**Assignment**
Please repeat the lines below, exactly and only, from the one that holds "Cu 4.223 9.59 42.443" through the one that holds "O 3.308 1.872 16.165".

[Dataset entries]
==============================
Relaxed structures: P63/mmc CuScO2(11-20) on I-42d CuGaS2(101)

1 cell of CuScO2(11-20) on 2 of CuGaS2(101), with [1-100] along [010]; the film is strained by +3.1% and −4.6% in the plane and +0.4% along its normal. The learned potential PET-MAD placed the film on the substrate, for up to three pairs of terminations. DFT then relaxed up to 6 Å on each side of the interface, with the rest of the substrate held and the rest of the film rigid, and the same atoms of each slab alone.

The interface (44 Cu, 20 Ga, 48 O, 40 S and 24 Sc atoms), relaxed in r2SCAN+rVV10:
176
Lattice="5.3055 0 0 0 11.7306 0 0 0 56" pbc="T T F"
S 3.659 1.563 7.224
S 1.006 7.428 7.224
Cu 5.232 0.267 7.778
Cu 2.58 6.132 7.778
Cu 5.001 2.854 8.431
Cu 2.348 8.719 8.431
S 4.074 4.95 8.73
S 1.421 10.816 8.73
Ga 2.738 0.956 9.181
Ga 0.085 6.821 9.181
S 1.361 2.685 9.887
S 4.013 8.55 9.887
Ga 2.645 4.486 10.476
Ga 5.298 10.351 10.476
S 3.971 0.38 11.061
S 1.318 6.245 11.061
Cu 0.001 2.138 11.638
Cu 2.654 8.004 11.638
S 3.982 3.899 12.238
S 1.329 9.764 12.238
Cu 0 5.665 12.829
Cu 2.653 11.53 12.829
S 1.326 1.565 13.418
S 3.979 7.43 13.418
Ga 2.653 3.332 14.012
Ga 0 9.197 14.012
S 1.324 5.098 14.603
S 3.977 10.964 14.603
Ga 0 0.999 15.195
Ga 2.653 6.865 15.195
S 3.979 2.767 15.789
S 1.326 8.632 15.789
Cu 0 4.532 16.378
Cu 2.653 10.397 16.378
S 1.329 0.433 16.969
S 3.982 6.298 16.969
Cu 2.653 2.199 17.561
Cu 0 8.065 17.561
S 1.326 3.964 18.15
S 3.979 9.83 18.15
Ga 2.653 5.732 18.744
Ga 0 11.597 18.744
S 3.977 1.633 19.335
S 1.324 7.498 19.335
Ga 0 3.399 19.927
Ga 2.653 9.264 19.927
S 3.979 5.166 20.52
S 1.326 11.032 20.52
Cu 2.653 1.066 21.11
Cu 0 6.931 21.11
S 1.329 2.832 21.701
S 3.982 8.698 21.701
Cu 2.653 4.599 22.293
Cu 0 10.464 22.293
S 3.979 0.499 22.882
S 1.326 6.364 22.882
Ga 0 2.266 23.476
Ga 2.653 8.131 23.476
S 3.977 4.032 24.067
S 1.324 9.898 24.067
Ga 0.01 5.796 24.657
Ga 2.649 11.665 24.655
S 1.308 1.693 25.248
S 3.993 7.561 25.253
Cu 2.629 3.451 25.812
Cu 0.001 9.338 25.848
S 1.344 5.227 26.427
S 3.982 11.108 26.424
Cu 5.261 1.172 27.014
Cu 2.705 6.965 27.051
S 1.428 8.777 27.547
S 3.878 2.881 27.628
Ga 5.274 4.622 28.143
Ga 2.691 10.551 28.229
S 1.261 0.558 28.767
S 4.115 6.491 28.824
Ga 2.591 2.283 29.443
Ga 0.238 8.24 29.369
S 1.073 3.943 29.975
S 4.026 9.892 29.959
O 1.158 7.538 30.923
O 3.45 1.629 31.012
Sc 5.185 0.308 31.205
Sc 5.048 6.007 31.311
Cu 1.51 9.283 31.485
O 1.537 11.087 31.581
Cu 3.542 3.397 31.67
O 3.339 5.193 31.679
O 0.656 1.667 32.656
O 4.234 7.521 32.678
Sc 2.469 0.641 32.768
Sc 2.422 6.57 32.763
Cu 4.235 9.392 32.822
Cu 0.682 3.517 32.895
O 4.239 11.28 32.861
O 0.699 5.389 32.963
Sc 5.118 0.728 34.39
O 3.328 1.816 34.36
Cu 3.31 3.677 34.384
Sc 5.065 6.618 34.414
O 1.559 7.687 34.365
Cu 1.574 9.539 34.373
O 3.282 5.548 34.455
O 1.6 11.399 34.452
Sc 2.453 0.788 35.997
O 0.655 1.853 35.976
Cu 0.654 3.706 35.985
O 0.64 5.561 36.022
Sc 2.426 6.644 35.999
O 4.222 7.725 35.992
Cu 4.224 9.576 35.995
O 4.238 11.429 36.011
Sc 5.093 0.793 37.606
O 3.308 1.865 37.606
Cu 3.31 3.725 37.604
O 3.306 5.584 37.604
Sc 5.093 6.657 37.604
O 1.573 7.73 37.604
Cu 1.571 9.59 37.604
O 1.573 11.45 37.606
Sc 2.44 0.793 39.218
O 0.655 1.865 39.218
Cu 0.657 3.725 39.217
O 0.653 5.584 39.217
Sc 2.44 6.657 39.217
O 4.226 7.73 39.217
Cu 4.223 9.59 39.217
O 4.226 11.45 39.219
Sc 5.093 0.793 40.831
O 3.308 1.865 40.831
Cu 3.31 3.725 40.83
O 3.306 5.584 40.83
Sc 5.093 6.657 40.83
O 1.573 7.73 40.83
Cu 1.571 9.59 40.83
O 1.573 11.45 40.832
Sc 2.44 0.793 42.444
O 0.655 1.865 42.444
Cu 0.657 3.725 42.443
O 0.653 5.584 42.442
Sc 2.44 6.657 42.443
O 4.226 7.73 42.442
Cu 4.223 9.59 42.443
O 4.226 11.45 42.445
Sc 5.093 0.793 44.057
O 3.308 1.865 44.057
Cu 3.31 3.725 44.056
O 3.306 5.584 44.055
Sc 5.093 6.657 44.055
O 1.573 7.73 44.055
Cu 1.571 9.59 44.056
O 1.573 11.45 44.057
Sc 2.44 0.792 45.615
O 0.655 5.589 45.648
Sc 2.44 6.658 45.614
O 4.225 7.726 45.648
O 0.655 1.861 45.651
Cu 0.666 3.724 45.676
Cu 4.221 9.59 45.676
O 4.225 11.456 45.65
Cu 3.267 3.722 47.196
Cu 1.608 9.588 47.195
Sc 5.092 0.794 47.341
O 3.305 1.87 47.267
O 3.305 5.578 47.262
Sc 5.091 6.655 47.338
O 1.573 7.735 47.264
O 1.572 11.443 47.263
Cu 0.772 3.721 48.612
Cu 4.114 9.587 48.609
Sc 2.438 0.785 48.712
Sc 2.439 6.655 48.711
O 0.784 1.897 48.781
O 0.782 5.545 48.772
O 4.098 7.763 48.776
O 4.098 11.41 48.773

The strained slab of P63/mmc CuScO2(11-20) alone (24 Cu, 48 O and 24 Sc atoms), relaxed in r2SCAN+rVV10:
96
Lattice="5.3055 0 0 0 11.7306 0 0 0 30.72" pbc="T T F"
O 3.442 1.908 6.612
O 3.441 5.552 6.613
O 1.437 7.774 6.612
O 1.439 11.418 6.615
Sc 5.092 0.795 6.676
Sc 5.092 6.663 6.675
Cu 3.437 3.73 6.759
Cu 1.444 9.596 6.761
Sc 2.439 0.801 8.039
Sc 2.439 6.663 8.037
O 0.649 1.879 8.126
O 0.65 5.583 8.127
O 4.228 7.744 8.125
O 4.228 11.448 8.128
Cu 0.605 3.731 8.199
Cu 4.266 9.596 8.199
O 3.307 1.872 9.732
Cu 3.326 3.731 9.697
O 3.308 5.591 9.73
O 1.572 7.737 9.73
Cu 1.557 9.597 9.697
O 1.572 11.457 9.731
Sc 5.092 0.798 9.768
Sc 5.092 6.665 9.767
Sc 2.44 0.798 11.32
O 0.65 1.879 11.337
Cu 0.649 3.731 11.331
O 0.65 5.583 11.335
Sc 2.44 6.664 11.318
O 4.229 7.745 11.336
Cu 4.229 9.597 11.334
O 4.229 11.449 11.338
Sc 5.093 0.799 12.939
O 3.308 1.872 12.939
Cu 3.31 3.731 12.938
O 3.306 5.591 12.938
Sc 5.093 6.663 12.938
O 1.573 7.737 12.938
Cu 1.571 9.597 12.938
O 1.573 11.457 12.94
Sc 2.44 0.799 14.552
O 0.655 1.872 14.552
Cu 0.657 3.731 14.551
O 0.653 5.591 14.551
Sc 2.44 6.663 14.551
O 4.226 7.737 14.55
Cu 4.223 9.597 14.551
O 4.226 11.457 14.553
Sc 5.093 0.799 16.165
O 3.308 1.872 16.165
Cu 3.31 3.731 16.164
O 3.306 5.591 16.163
Sc 5.093 6.663 16.163
O 1.573 7.737 16.163
Cu 1.571 9.597 16.164
O 1.573 11.457 16.166
Sc 2.44 0.799 17.778
O 0.655 1.872 17.778
Cu 0.657 3.731 17.777
O 0.653 5.591 17.776
Sc 2.44 6.663 17.776
O 4.226 7.737 17.776
Cu 4.223 9.597 17.777
O 4.226 11.457 17.778
Sc 5.093 0.799 19.391
O 3.308 1.872 19.391
Cu 3.31 3.731 19.389
O 3.306 5.591 19.389
Sc 5.093 6.663 19.389
O 1.573 7.737 19.389
Cu 1.571 9.597 19.39
O 1.573 11.457 19.391
Sc 2.439 0.799 20.949
Sc 2.439 6.665 20.947
O 0.655 1.868 20.985
Cu 0.665 3.73 21.01
O 0.655 5.596 20.982
O 4.225 7.733 20.982
Cu 4.22 9.597 21.009
O 4.225 11.462 20.984
Cu 3.267 3.729 22.53
Cu 1.607 9.595 22.529
O 3.305 1.877 22.601
O 3.304 5.584 22.596
O 1.573 7.742 22.598
O 1.572 11.45 22.597
Sc 5.092 0.801 22.674
Sc 5.091 6.662 22.672
Cu 0.772 3.728 23.946
Cu 4.114 9.594 23.943
Sc 2.438 0.792 24.046
Sc 2.439 6.662 24.045
O 0.784 1.904 24.114
O 0.781 5.552 24.106
O 4.098 7.77 24.109
O 4.098 11.417 24.107

The interface (44 Cu, 20 Ga, 48 O, 40 S and 24 Sc atoms), relaxed in r2SCAN+rVV10:
176
Lattice="5.3055 0 0 0 11.7306 0 0 0 56" pbc="T T F"
S 3.98 5.031 7.213
S 1.327 10.896 7.213
S 1.266 2.735 8.2
S 3.919 8.601 8.2
Ga 2.272 0.771 8.338
Ga 4.925 6.636 8.338
Ga 2.645 4.394 8.892
Ga 5.298 10.259 8.892
S 4.054 0.371 9.621
S 1.401 6.236 9.621
Cu 0.099 2.175 10.081
Cu 2.752 8.04 10.081
S 3.967 3.873 10.723
S 1.314 9.738 10.723
Cu 5.272 5.646 11.304
Cu 2.62 11.511 11.304
S 1.327 1.569 11.915
S 3.98 7.435 11.915
Ga 2.653 3.332 12.505
Ga 0 9.197 12.505
S 1.324 5.098 13.096
S 3.977 10.964 13.096
Ga 0 0.999 13.688
Ga 2.653 6.865 13.688
S 3.979 2.767 14.281
S 1.326 8.632 14.281
Cu 0 4.532 14.871
Cu 2.653 10.397 14.871
S 1.329 0.433 15.462
S 3.982 6.298 15.462
Cu 2.653 2.199 16.054
Cu 0 8.065 16.054
S 1.326 3.964 16.643
S 3.979 9.83 16.643
Ga 2.653 5.732 17.237
Ga 0 11.597 17.237
S 3.977 1.633 17.828
S 1.324 7.498 17.828
Ga 0 3.399 18.42
Ga 2.653 9.264 18.42
S 3.979 5.166 19.013
S 1.326 11.032 19.013
Cu 2.653 1.066 19.603
Cu 0 6.931 19.603
S 1.329 2.832 20.194
S 3.982 8.698 20.194
Cu 2.653 4.599 20.786
Cu 0 10.464 20.786
S 3.979 0.499 21.375
S 1.326 6.364 21.375
Ga 0 2.266 21.969
Ga 2.653 8.131 21.969
S 3.977 4.032 22.56
S 1.324 9.898 22.56
Ga 0 5.798 23.151
Ga 2.653 11.664 23.151
S 1.326 1.701 23.745
S 3.979 7.566 23.745
Cu 2.653 3.466 24.334
Cu 0 9.331 24.334
S 1.32 5.236 24.92
S 3.991 11.092 24.913
Cu 0.018 1.115 25.522
Cu 2.688 6.96 25.54
S 4.021 2.902 26.057
S 1.325 8.721 26.079
Ga 5.284 4.696 26.695
Ga 2.635 10.493 26.657
S 1.414 0.587 27.243
S 3.89 6.379 27.393
Ga 2.809 2.349 27.895
Ga 0.021 8.107 27.865
S 1.4 4.162 28.405
S 4.025 9.968 28.413
Cu 5.152 0.156 28.754
Cu 2.596 5.928 29.335
Cu 0.677 2.343 29.454
S 3.863 1.71 29.771
S 0.977 7.578 29.791
Cu 2.611 9.062 29.8
O 3.287 5.075 31.161
O 1.487 10.872 31.2
Sc 4.978 3.988 31.299
Sc 5.176 9.675 31.306
Cu 1.487 0.965 31.413
O 1.342 2.813 31.405
Cu 3.43 6.859 31.605
O 3.442 8.688 31.582
Sc 2.345 4.009 32.748
O 0.572 5.111 32.748
O 4.294 10.976 32.742
Cu 4.251 1.103 32.847
O 4.148 2.975 32.837
Sc 2.463 10.012 32.811
Cu 0.628 6.962 32.918
O 0.71 8.818 32.911
Cu 1.519 1.162 34.403
O 1.51 3.017 34.434
Sc 5.028 4.096 34.436
O 3.237 5.154 34.382
Cu 3.279 7.02 34.383
Sc 5.083 9.955 34.445
O 1.566 11.044 34.433
O 3.304 8.887 34.465
Cu 4.195 1.17 36.017
O 4.181 3.024 36.023
Sc 2.394 4.107 36.014
O 0.601 5.179 36.011
Cu 0.62 7.032 36.009
O 0.63 8.883 36.037
Sc 2.42 9.959 36.028
O 4.21 11.049 36.022
Cu 1.538 1.17 37.629
O 1.54 3.03 37.631
Sc 5.06 4.103 37.63
O 3.275 5.176 37.63
Cu 3.277 7.035 37.629
O 3.273 8.895 37.629
Sc 5.06 9.967 37.629
O 1.54 11.04 37.628
Cu 4.19 1.17 39.242
O 4.192 3.03 39.244
Sc 2.407 4.103 39.243
O 0.622 5.176 39.243
Cu 0.624 7.035 39.242
O 0.62 8.895 39.241
Sc 2.407 9.967 39.242
O 4.193 11.04 39.241
Cu 1.538 1.17 40.855
O 1.54 3.03 40.856
Sc 5.06 4.103 40.856
O 3.275 5.176 40.856
Cu 3.277 7.035 40.855
O 3.273 8.895 40.854
Sc 5.06 9.967 40.854
O 1.54 11.04 40.854
Cu 4.19 1.17 42.468
O 4.192 3.03 42.469
Sc 2.407 4.103 42.469
O 0.622 5.176 42.469
Cu 0.624 7.035 42.468
O 0.62 8.895 42.467
Sc 2.407 9.967 42.467
O 4.193 11.04 42.467
Cu 1.538 1.17 44.081
O 1.54 3.03 44.082
Sc 5.06 4.103 44.082
O 3.275 5.176 44.082
Cu 3.277 7.035 44.08
O 3.273 8.895 44.08
Sc 5.06 9.967 44.08
O 1.54 11.04 44.08
Sc 2.406 4.103 45.64
Sc 2.406 9.968 45.638
Cu 4.188 1.17 45.7
O 4.192 3.036 45.675
O 0.622 5.172 45.675
Cu 0.632 7.034 45.7
O 0.622 8.9 45.673
O 4.192 11.037 45.672
Cu 1.575 1.168 47.219
Cu 3.234 7.033 47.221
O 1.539 3.023 47.288
O 3.272 5.181 47.292
O 3.272 8.888 47.287
O 1.54 11.046 47.289
Sc 5.059 4.105 47.365
Sc 5.058 9.966 47.363
Cu 4.08 1.167 48.634
Cu 0.739 7.031 48.636
Sc 2.405 4.096 48.737
Sc 2.406 9.966 48.736
O 4.065 2.99 48.798
O 0.751 5.208 48.805
O 0.749 8.856 48.797
O 4.065 11.074 48.8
==============================
**Finished task**
Cu 4.223 9.59 42.443
O 4.226 11.45 42.445
Sc 5.093 0.793 44.057
O 3.308 1.865 44.057
Cu 3.31 3.725 44.056
O 3.306 5.584 44.055
Sc 5.093 6.657 44.055
O 1.573 7.73 44.055
Cu 1.571 9.59 44.056
O 1.573 11.45 44.057
Sc 2.44 0.792 45.615
O 0.655 5.589 45.648
Sc 2.44 6.658 45.614
O 4.225 7.726 45.648
O 0.655 1.861 45.651
Cu 0.666 3.724 45.676
Cu 4.221 9.59 45.676
O 4.225 11.456 45.65
Cu 3.267 3.722 47.196
Cu 1.608 9.588 47.195
Sc 5.092 0.794 47.341
O 3.305 1.87 47.267
O 3.305 5.578 47.262
Sc 5.091 6.655 47.338
O 1.573 7.735 47.264
O 1.572 11.443 47.263
Cu 0.772 3.721 48.612
Cu 4.114 9.587 48.609
Sc 2.438 0.785 48.712
Sc 2.439 6.655 48.711
O 0.784 1.897 48.781
O 0.782 5.545 48.772
O 4.098 7.763 48.776
O 4.098 11.41 48.773

The strained slab of P63/mmc CuScO2(11-20) alone (24 Cu, 48 O and 24 Sc atoms), relaxed in r2SCAN+rVV10:
96
Lattice="5.3055 0 0 0 11.7306 0 0 0 30.72" pbc="T T F"
O 3.442 1.908 6.612
O 3.441 5.552 6.613
O 1.437 7.774 6.612
O 1.439 11.418 6.615
Sc 5.092 0.795 6.676
Sc 5.092 6.663 6.675
Cu 3.437 3.73 6.759
Cu 1.444 9.596 6.761
Sc 2.439 0.801 8.039
Sc 2.439 6.663 8.037
O 0.649 1.879 8.126
O 0.65 5.583 8.127
O 4.228 7.744 8.125
O 4.228 11.448 8.128
Cu 0.605 3.731 8.199
Cu 4.266 9.596 8.199
O 3.307 1.872 9.732
Cu 3.326 3.731 9.697
O 3.308 5.591 9.73
O 1.572 7.737 9.73
Cu 1.557 9.597 9.697
O 1.572 11.457 9.731
Sc 5.092 0.798 9.768
Sc 5.092 6.665 9.767
Sc 2.44 0.798 11.32
O 0.65 1.879 11.337
Cu 0.649 3.731 11.331
O 0.65 5.583 11.335
Sc 2.44 6.664 11.318
O 4.229 7.745 11.336
Cu 4.229 9.597 11.334
O 4.229 11.449 11.338
Sc 5.093 0.799 12.939
O 3.308 1.872 12.939
Cu 3.31 3.731 12.938
O 3.306 5.591 12.938
Sc 5.093 6.663 12.938
O 1.573 7.737 12.938
Cu 1.571 9.597 12.938
O 1.573 11.457 12.94
Sc 2.44 0.799 14.552
O 0.655 1.872 14.552
Cu 0.657 3.731 14.551
O 0.653 5.591 14.551
Sc 2.44 6.663 14.551
O 4.226 7.737 14.55
Cu 4.223 9.597 14.551
O 4.226 11.457 14.553
Sc 5.093 0.799 16.165
O 3.308 1.872 16.165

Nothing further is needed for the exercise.